WHAT YOU WILL DO: Once you find the line containing "O 8.156 4.313 -0.818" in the data below, copy it and each following line exactly, up to and including the line containing "O 8.58 13.783 -3.426", and nothing else.

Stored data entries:
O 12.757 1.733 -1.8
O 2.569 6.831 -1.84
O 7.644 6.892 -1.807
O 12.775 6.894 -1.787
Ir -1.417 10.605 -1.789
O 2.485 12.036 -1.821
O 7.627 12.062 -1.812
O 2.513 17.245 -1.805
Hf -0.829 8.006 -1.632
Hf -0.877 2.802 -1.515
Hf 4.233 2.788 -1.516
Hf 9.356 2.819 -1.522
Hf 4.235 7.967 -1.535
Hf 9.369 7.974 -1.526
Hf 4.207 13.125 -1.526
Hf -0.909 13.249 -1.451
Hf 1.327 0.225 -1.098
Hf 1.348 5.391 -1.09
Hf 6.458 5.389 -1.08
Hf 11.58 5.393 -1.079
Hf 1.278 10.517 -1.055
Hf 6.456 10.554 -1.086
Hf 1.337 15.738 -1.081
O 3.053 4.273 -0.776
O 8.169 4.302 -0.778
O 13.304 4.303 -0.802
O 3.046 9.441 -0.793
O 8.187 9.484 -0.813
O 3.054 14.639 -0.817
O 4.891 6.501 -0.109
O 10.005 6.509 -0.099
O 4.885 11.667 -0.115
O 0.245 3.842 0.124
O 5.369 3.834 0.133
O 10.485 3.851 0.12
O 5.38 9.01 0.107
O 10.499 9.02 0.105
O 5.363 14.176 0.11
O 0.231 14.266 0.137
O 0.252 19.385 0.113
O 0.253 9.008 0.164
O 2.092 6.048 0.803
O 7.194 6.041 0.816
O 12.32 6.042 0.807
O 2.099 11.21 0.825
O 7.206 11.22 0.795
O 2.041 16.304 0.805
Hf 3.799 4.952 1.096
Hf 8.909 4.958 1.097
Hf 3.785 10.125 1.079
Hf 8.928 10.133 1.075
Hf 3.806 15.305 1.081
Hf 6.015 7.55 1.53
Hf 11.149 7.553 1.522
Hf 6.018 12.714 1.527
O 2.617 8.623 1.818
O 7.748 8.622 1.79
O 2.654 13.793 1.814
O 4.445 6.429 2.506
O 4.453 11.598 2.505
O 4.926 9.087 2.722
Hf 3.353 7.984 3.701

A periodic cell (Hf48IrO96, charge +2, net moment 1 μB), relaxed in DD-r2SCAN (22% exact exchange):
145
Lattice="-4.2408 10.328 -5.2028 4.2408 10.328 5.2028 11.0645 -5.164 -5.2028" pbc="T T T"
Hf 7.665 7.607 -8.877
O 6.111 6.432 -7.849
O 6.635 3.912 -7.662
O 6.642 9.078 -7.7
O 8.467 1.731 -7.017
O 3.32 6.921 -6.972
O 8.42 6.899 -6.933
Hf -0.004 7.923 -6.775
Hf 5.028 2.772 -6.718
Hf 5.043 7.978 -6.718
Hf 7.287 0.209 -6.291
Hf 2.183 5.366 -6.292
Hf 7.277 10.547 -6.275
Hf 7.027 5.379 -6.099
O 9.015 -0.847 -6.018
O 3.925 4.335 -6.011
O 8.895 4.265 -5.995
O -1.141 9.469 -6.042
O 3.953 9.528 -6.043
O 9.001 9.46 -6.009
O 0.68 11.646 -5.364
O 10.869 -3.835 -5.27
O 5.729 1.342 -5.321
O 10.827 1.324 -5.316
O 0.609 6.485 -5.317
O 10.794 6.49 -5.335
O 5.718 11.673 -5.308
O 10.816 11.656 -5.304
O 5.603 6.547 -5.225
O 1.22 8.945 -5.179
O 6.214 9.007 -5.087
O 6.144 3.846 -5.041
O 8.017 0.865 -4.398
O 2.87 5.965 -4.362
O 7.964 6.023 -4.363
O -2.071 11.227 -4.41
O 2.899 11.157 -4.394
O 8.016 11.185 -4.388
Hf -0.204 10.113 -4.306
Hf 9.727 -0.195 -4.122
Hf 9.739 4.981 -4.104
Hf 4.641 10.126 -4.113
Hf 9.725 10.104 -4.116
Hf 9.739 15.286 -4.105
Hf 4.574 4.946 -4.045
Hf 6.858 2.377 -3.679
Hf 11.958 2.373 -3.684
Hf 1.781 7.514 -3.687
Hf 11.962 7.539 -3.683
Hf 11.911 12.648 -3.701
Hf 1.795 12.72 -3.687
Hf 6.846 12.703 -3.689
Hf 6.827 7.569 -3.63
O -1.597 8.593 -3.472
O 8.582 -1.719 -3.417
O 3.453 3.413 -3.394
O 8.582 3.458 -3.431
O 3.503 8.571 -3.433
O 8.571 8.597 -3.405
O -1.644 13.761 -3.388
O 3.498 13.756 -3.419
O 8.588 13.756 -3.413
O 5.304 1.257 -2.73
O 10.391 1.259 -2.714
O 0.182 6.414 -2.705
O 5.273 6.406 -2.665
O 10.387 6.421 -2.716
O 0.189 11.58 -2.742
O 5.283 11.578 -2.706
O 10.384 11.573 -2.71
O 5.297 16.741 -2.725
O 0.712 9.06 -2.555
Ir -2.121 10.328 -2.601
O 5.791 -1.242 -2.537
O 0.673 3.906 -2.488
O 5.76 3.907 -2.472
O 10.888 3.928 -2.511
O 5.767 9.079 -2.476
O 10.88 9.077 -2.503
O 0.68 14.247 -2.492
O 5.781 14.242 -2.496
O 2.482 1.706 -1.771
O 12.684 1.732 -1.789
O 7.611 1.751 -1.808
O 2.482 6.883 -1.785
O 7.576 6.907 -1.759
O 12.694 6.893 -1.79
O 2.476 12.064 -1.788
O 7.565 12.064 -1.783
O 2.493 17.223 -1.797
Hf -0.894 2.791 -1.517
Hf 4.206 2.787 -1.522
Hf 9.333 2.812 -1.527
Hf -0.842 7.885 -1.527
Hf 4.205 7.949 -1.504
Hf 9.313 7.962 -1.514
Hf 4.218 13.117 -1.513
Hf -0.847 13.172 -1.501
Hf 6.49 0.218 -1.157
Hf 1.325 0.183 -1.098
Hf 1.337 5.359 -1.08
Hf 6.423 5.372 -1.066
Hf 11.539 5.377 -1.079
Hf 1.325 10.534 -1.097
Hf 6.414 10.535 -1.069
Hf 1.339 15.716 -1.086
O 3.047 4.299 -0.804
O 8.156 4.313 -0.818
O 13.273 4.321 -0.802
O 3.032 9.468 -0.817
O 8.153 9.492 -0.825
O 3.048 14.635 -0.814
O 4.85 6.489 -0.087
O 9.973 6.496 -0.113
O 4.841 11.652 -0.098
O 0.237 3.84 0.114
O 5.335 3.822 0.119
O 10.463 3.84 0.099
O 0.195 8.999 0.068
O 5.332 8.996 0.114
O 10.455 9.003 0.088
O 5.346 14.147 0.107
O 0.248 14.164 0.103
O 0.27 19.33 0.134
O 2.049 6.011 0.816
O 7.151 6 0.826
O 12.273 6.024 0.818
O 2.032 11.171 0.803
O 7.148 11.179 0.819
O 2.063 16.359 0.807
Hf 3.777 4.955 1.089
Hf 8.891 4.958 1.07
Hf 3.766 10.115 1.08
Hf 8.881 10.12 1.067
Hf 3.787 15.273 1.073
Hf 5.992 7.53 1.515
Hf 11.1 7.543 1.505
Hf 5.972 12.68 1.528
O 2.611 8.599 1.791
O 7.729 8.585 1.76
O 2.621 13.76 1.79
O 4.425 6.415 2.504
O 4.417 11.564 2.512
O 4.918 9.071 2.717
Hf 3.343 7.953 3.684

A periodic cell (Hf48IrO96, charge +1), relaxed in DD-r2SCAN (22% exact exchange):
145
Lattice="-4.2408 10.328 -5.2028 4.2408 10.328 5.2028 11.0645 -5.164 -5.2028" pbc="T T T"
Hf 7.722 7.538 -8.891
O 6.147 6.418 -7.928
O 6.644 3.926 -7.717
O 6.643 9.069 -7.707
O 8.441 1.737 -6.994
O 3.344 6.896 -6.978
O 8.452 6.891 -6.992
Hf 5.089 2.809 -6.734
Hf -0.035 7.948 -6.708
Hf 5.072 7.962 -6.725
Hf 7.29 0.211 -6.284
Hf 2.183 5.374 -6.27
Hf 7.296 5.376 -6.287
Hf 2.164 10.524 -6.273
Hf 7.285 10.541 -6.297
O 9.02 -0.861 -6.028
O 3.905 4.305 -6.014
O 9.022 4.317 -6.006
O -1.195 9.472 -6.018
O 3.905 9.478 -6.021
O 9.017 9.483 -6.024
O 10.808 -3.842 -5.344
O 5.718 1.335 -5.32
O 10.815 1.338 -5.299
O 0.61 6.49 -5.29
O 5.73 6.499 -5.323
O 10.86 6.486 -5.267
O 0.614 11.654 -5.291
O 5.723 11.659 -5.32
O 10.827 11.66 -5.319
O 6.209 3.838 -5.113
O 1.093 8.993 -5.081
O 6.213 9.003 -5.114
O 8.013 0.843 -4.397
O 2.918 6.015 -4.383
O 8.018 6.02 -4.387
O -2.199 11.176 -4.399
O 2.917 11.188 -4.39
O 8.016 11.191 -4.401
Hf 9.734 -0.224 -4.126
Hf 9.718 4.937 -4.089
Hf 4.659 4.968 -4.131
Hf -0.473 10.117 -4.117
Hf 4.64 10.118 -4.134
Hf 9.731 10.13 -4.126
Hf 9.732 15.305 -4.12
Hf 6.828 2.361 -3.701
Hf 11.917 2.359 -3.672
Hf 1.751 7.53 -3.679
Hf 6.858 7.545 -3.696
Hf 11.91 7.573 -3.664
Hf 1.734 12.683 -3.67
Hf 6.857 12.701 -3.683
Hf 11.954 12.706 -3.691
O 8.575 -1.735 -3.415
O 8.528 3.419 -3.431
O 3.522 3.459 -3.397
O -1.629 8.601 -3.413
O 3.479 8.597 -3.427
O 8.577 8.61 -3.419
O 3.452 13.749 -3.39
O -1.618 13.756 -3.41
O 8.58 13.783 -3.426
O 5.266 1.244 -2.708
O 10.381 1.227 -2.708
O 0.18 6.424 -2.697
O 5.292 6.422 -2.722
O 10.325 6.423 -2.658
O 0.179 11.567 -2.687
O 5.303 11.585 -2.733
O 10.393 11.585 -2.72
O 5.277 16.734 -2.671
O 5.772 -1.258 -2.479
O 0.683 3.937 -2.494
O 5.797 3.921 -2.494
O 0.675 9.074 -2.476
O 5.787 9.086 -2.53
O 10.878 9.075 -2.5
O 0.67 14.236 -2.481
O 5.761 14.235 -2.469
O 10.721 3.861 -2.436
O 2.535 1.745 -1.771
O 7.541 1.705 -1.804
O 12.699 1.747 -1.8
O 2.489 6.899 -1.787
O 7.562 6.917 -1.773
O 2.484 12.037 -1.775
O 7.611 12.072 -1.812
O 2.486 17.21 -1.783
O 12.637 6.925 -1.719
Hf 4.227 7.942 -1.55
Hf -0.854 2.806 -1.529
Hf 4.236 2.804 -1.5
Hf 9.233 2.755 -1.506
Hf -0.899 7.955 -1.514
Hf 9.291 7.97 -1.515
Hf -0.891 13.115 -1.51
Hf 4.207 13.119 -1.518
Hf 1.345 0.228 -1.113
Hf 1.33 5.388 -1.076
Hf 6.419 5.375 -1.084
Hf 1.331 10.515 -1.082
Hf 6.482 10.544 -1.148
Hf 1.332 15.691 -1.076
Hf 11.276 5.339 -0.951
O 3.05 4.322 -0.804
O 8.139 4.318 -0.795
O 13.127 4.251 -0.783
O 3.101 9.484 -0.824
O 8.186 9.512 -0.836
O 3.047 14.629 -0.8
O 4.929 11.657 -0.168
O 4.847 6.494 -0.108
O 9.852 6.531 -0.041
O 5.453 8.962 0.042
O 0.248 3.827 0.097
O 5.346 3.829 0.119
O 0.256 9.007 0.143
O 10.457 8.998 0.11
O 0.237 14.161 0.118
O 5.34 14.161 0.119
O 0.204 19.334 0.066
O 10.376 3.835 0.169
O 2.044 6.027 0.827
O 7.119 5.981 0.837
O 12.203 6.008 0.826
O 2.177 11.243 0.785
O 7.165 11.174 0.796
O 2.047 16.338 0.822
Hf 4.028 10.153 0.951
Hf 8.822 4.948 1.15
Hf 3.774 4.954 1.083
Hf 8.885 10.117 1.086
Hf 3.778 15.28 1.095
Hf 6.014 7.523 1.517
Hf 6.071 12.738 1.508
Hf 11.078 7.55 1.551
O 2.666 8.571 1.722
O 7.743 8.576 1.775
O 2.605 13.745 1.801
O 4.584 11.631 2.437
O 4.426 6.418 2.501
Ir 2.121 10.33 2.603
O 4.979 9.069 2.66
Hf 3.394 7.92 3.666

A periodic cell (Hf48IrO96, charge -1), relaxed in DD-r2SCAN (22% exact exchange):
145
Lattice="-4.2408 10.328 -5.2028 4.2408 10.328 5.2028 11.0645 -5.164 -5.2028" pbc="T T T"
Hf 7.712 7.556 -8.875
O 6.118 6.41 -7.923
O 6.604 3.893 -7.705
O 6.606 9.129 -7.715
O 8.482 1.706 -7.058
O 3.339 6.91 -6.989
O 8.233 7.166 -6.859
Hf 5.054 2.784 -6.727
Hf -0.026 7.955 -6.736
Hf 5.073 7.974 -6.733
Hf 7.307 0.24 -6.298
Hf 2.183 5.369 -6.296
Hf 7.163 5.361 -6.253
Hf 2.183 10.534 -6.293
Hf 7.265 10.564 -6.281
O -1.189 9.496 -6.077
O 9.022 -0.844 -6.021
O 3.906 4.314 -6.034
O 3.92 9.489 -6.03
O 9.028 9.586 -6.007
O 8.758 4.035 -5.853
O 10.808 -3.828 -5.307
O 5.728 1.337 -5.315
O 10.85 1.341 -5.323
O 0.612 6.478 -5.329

EXERCISE SOLUTION:
O 8.156 4.313 -0.818
O 13.273 4.321 -0.802
O 3.032 9.468 -0.817
O 8.153 9.492 -0.825
O 3.048 14.635 -0.814
O 4.85 6.489 -0.087
O 9.973 6.496 -0.113
O 4.841 11.652 -0.098
O 0.237 3.84 0.114
O 5.335 3.822 0.119
O 10.463 3.84 0.099
O 0.195 8.999 0.068
O 5.332 8.996 0.114
O 10.455 9.003 0.088
O 5.346 14.147 0.107
O 0.248 14.164 0.103
O 0.27 19.33 0.134
O 2.049 6.011 0.816
O 7.151 6 0.826
O 12.273 6.024 0.818
O 2.032 11.171 0.803
O 7.148 11.179 0.819
O 2.063 16.359 0.807
Hf 3.777 4.955 1.089
Hf 8.891 4.958 1.07
Hf 3.766 10.115 1.08
Hf 8.881 10.12 1.067
Hf 3.787 15.273 1.073
Hf 5.992 7.53 1.515
Hf 11.1 7.543 1.505
Hf 5.972 12.68 1.528
O 2.611 8.599 1.791
O 7.729 8.585 1.76
O 2.621 13.76 1.79
O 4.425 6.415 2.504
O 4.417 11.564 2.512
O 4.918 9.071 2.717
Hf 3.343 7.953 3.684

A periodic cell (Hf48IrO96, charge +1), relaxed in DD-r2SCAN (22% exact exchange):
145
Lattice="-4.2408 10.328 -5.2028 4.2408 10.328 5.2028 11.0645 -5.164 -5.2028" pbc="T T T"
Hf 7.722 7.538 -8.891
O 6.147 6.418 -7.928
O 6.644 3.926 -7.717
O 6.643 9.069 -7.707
O 8.441 1.737 -6.994
O 3.344 6.896 -6.978
O 8.452 6.891 -6.992
Hf 5.089 2.809 -6.734
Hf -0.035 7.948 -6.708
Hf 5.072 7.962 -6.725
Hf 7.29 0.211 -6.284
Hf 2.183 5.374 -6.27
Hf 7.296 5.376 -6.287
Hf 2.164 10.524 -6.273
Hf 7.285 10.541 -6.297
O 9.02 -0.861 -6.028
O 3.905 4.305 -6.014
O 9.022 4.317 -6.006
O -1.195 9.472 -6.018
O 3.905 9.478 -6.021
O 9.017 9.483 -6.024
O 10.808 -3.842 -5.344
O 5.718 1.335 -5.32
O 10.815 1.338 -5.299
O 0.61 6.49 -5.29
O 5.73 6.499 -5.323
O 10.86 6.486 -5.267
O 0.614 11.654 -5.291
O 5.723 11.659 -5.32
O 10.827 11.66 -5.319
O 6.209 3.838 -5.113
O 1.093 8.993 -5.081
O 6.213 9.003 -5.114
O 8.013 0.843 -4.397
O 2.918 6.015 -4.383
O 8.018 6.02 -4.387
O -2.199 11.176 -4.399
O 2.917 11.188 -4.39
O 8.016 11.191 -4.401
Hf 9.734 -0.224 -4.126
Hf 9.718 4.937 -4.089
Hf 4.659 4.968 -4.131
Hf -0.473 10.117 -4.117
Hf 4.64 10.118 -4.134
Hf 9.731 10.13 -4.126
Hf 9.732 15.305 -4.12
Hf 6.828 2.361 -3.701
Hf 11.917 2.359 -3.672
Hf 1.751 7.53 -3.679
Hf 6.858 7.545 -3.696
Hf 11.91 7.573 -3.664
Hf 1.734 12.683 -3.67
Hf 6.857 12.701 -3.683
Hf 11.954 12.706 -3.691
O 8.575 -1.735 -3.415
O 8.528 3.419 -3.431
O 3.522 3.459 -3.397
O -1.629 8.601 -3.413
O 3.479 8.597 -3.427
O 8.577 8.61 -3.419
O 3.452 13.749 -3.39
O -1.618 13.756 -3.41
O 8.58 13.783 -3.426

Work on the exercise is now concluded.